Work request: Return the lines exactly as they stand, from the first of the material through the line containing "Ru 2.536 5.07 2.55".

Input material:
= = = =

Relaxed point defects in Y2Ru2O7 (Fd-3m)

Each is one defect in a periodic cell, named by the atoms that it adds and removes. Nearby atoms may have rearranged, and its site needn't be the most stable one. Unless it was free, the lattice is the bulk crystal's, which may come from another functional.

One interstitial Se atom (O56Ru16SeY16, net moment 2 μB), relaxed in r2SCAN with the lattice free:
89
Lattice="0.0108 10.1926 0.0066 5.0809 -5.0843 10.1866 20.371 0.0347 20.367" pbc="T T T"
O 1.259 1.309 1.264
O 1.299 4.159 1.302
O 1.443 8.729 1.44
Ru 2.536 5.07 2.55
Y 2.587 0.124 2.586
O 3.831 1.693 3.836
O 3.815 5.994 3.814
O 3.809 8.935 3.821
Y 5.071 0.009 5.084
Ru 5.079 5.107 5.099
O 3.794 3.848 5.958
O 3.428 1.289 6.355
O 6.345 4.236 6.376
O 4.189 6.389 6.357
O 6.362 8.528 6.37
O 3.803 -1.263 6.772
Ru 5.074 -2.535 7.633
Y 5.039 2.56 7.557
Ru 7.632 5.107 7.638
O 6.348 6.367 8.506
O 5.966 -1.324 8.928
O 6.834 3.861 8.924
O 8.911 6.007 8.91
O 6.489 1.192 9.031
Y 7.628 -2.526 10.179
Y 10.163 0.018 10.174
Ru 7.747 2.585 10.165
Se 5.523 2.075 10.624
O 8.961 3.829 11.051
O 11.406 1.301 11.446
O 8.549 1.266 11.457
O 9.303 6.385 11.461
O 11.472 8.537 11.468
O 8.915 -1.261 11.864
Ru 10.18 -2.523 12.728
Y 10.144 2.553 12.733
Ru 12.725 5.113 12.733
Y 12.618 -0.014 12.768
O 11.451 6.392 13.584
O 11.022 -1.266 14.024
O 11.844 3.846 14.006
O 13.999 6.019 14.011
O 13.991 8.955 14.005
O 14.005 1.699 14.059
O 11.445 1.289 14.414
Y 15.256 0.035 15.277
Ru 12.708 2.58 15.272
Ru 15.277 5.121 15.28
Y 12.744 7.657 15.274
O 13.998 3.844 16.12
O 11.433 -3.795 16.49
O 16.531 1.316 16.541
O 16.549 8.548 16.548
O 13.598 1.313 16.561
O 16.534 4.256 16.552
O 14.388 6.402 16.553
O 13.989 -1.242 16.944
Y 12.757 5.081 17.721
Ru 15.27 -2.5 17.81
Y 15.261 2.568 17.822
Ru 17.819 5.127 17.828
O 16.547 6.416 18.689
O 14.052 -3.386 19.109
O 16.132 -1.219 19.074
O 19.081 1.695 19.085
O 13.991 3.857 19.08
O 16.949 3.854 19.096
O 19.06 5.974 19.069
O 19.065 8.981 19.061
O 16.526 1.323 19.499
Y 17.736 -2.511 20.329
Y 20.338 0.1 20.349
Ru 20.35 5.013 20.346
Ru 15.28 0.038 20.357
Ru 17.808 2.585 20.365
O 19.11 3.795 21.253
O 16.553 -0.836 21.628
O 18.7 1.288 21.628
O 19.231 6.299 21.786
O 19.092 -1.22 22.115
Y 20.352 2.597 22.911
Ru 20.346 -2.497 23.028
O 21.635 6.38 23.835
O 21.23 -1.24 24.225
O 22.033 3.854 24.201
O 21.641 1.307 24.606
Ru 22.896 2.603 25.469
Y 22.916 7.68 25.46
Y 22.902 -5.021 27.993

= = = =

Response to the exercise:
Relaxed point defects in Y2Ru2O7 (Fd-3m)

Each is one defect in a periodic cell, named by the atoms that it adds and removes. Nearby atoms may have rearranged, and its site needn't be the most stable one. Unless it was free, the lattice is the bulk crystal's, which may come from another functional.

One interstitial Se atom (O56Ru16SeY16, net moment 2 μB), relaxed in r2SCAN with the lattice free:
89
Lattice="0.0108 10.1926 0.0066 5.0809 -5.0843 10.1866 20.371 0.0347 20.367" pbc="T T T"
O 1.259 1.309 1.264
O 1.299 4.159 1.302
O 1.443 8.729 1.44
Ru 2.536 5.07 2.55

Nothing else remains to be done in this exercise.